**Task objective:** Wherever "OMAD" turns up in the entries, copy out the line that holds it.

[Saved entries]

· · ·

Calculations on Pt3TeSSe4 [P3m1] with r2SCAN-L yield a density of states N(E) averaged over approximately EF ± 0.4 eV of 0.244 states/eV per atom.

Calculations on a (010) slab of orthorhombic GaO [Immm] (4.0 Å thick layer) with HISS yield an E_vac − E_CBM of 2.31 eV.

Calculations on a (100) slab of tetragonal YHfSb [P4/nmm] (8.5 Å thick layer) with GGA-PBEsol yield a γ_surf of 1.53 J m⁻².

Calculations on a sheet of HfTa2SnSe8 [P2/m] (2 layers) with DFT-LDA yield a density of states N(E) averaged over approximately EF ± 0.2 eV of 0.233 states/eV per atom.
Calculated properties

At the Stillinger-Weber (force field) level, Hg5S2Te3 (I-4m2) shows an incompressibility of 50 GPa.
According to PET-OMat-S (machine-learned potential), Co₅Ge₃ (P6₃/mcm, hexagonal) has an incompressibility of 149 GPa.
According to r²SCAN, Y₆P₂As₃Sb (C2/m, monoclinic) has an incompressibility of 80 GPa.
At the PET-MAD-S 1.6 (machine-learned potential) level, AlIn3S4 (Pm) (remark: doubtful: it relaxed to a cell whose proportions differ from the given one's by over 8%) shows an incompressibility of 23 GPa.
According to LDA, BaSr₃Sb₂O (I4mm, tetragonal) has an incompressibility of 45 GPa.
At the MACE-MPA-0+D3(BJ) (machine-learned potential) level, Ga₅NP₄ (I-4, tetragonal) shows an incompressibility of 86 GPa.
At the LDA level, AgIn₃P₂Te₂ (P-4m2, tetragonal) shows an incompressibility of 59 GPa.
At the PBEsol level, Ni8Sn2Sb (Immm) shows an incompressibility of 173 GPa.
At the PET-OMAD-S (machine-learned potential) level, SrMgAu₂Zn₂ (P-3m1, trigonal) shows an incompressibility of 63 GPa.
According to r²SCAN, InGaP₂ (Cmmm, orthorhombic) has an incompressibility of 70 GPa.
At the PET-OMAD-S (machine-learned potential) level, Cu3AgSi2S2Se4 (P1) shows an incompressibility of 70 GPa.
At the EAM (force field) level, Ti2CoPd (P4/mmm) shows an incompressibility of 136 GPa.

At the PBE+U level, KFeW$_{2}$O$_{8}$ [P$\bar{3}$m1] shows a heat of formation of -2.08 eV/atom. At the LDA level, Al$_{6}$AsSb$_{5}$ [P3m1] shows a heat of formation of -0.17 eV/atom. According to PBE, HfSiC2 [R3m] has a heat of formation of -0.06 eV/atom. According to PBE, Cu$_{2}$ZnSiO$_{4}$ [P$\bar{3}$m1] has a heat of formation of -0.99 eV/atom. According to PBEsol, Li2Cu3F6 [C2/m] has a heat of formation of -1.75 eV/atom. According to PET-MAD-S 1.6 (machine-learned potential), ordered InTe$_{0.5}$S$_{0.5}$ [Ima2] has a heat of formation of -0.47 eV/atom. According to r2SCAN, ordered Hf$_{0.5}$Zr$_{0.5}$N [C2] has a heat of formation of -2.00 eV/atom. According to PET-OMat-S (machine-learned potential), MnNi2Co [P3m1] has a heat of formation of 0.03 eV/atom.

cubic barium metastannate [Pm$\bar{3}$m, cubic] (temperature: 300, grain: 20, mass of: O, mass: 4.0) was studied in Boltzmann equation in r²SCAN, with O's mass set to 4, where its wave-like tunneling fraction of the lattice thermal conductivity at 300 K from the Boltzmann transport equation in r2SCAN with the mass of one element altered equals 2.81 %, its four-phonon contribution to the total scattering rate of heat-carrying phonons at 300 K with one element's mass modified (BTE, r2SCAN) equals 8.5 %, its phonon MFP at 50% κ$_{L}$ accumulation at 300 K from the r2SCAN BTE with the atomic mass of one element modified equals 23.9 nm, its κ$_{L}$ along a at 300 K (BTE, r2SCAN, one element's mass modified) equals 14.60 W/(m K), its r2SCAN lattice thermal conductivity κ$_{lat}$ in the b direction at 300 K from the Boltzmann transport equation with one element's mass altered equals 14.60 W/(m K) and its κ$_{ph}$ ∥ c (300 K, phonon BTE, DFT-r2SCAN, modified mass for one element) equals 14.60 W/(m K).
Within r²SCAN, NaAlO2 [Ia-3d] is found to have a density of 2.39 g/cm³ and a crystal binding energy relative to isolated atoms of 5.32 eV atom⁻¹. When NaAlO2 (β, Pna21) is measured, the density is 2.693 g/cm³.
Sr$_{4}$TiTa$_{3}$O$_{12}$ [P4/mmm, tetragonal] (double counting: following, kelvin: 600) was studied in r²SCAN+DMFT at 600 K, paramagnetic, where its band gap of the paramagnetic state from DMFT equals 0.0 eV and its m*/m$_{band}$ (DMFT) equals 1.14.
Within r²SCAN-L, Rb$_{4}$BeP$_{2}$ [R$\bar{3}$m, rhombohedral] is found to have a ⟨σ$_{iso}$⟩ of ³¹P of 439 ppm and a site-to-site spread in the nuclear shielding of phosphorus-31 of 0 ppm.
The (331) surface of Cs2NdIO6 [Fm-3m] was studied in r²SCAN+rVV10, where its specific surface energy equals 1.18 J m-2.
Within r²SCAN+U, tungstia [P6$_{3}$, hexagonal] (temperature: 300) is found to have a phonon thermal conductivity in the c direction at 300 K from the BTE with r2SCAN+U force constants of 8.14 W/(m K).
Within r²SCAN+rVV10, RuSb4 [P21/c] is found to have a V/N of 25.0 Å3/atom.
Ti$_{2}$Nb$_{2}$In [P4/nmm, tetragonal] was studied in isotropic Eliashberg theory in r²SCAN, where its superconducting critical temperature T$_{c}$ from the isotropic Eliashberg equations equals 7.2 K.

· · ·

**Answer for the task:**
At the PET-OMAD-S (machine-learned potential) level, SrMgAu₂Zn₂ (P-3m1, trigonal) shows an incompressibility of 63 GPa.
At the PET-OMAD-S (machine-learned potential) level, Cu3AgSi2S2Se4 (P1) shows an incompressibility of 70 GPa.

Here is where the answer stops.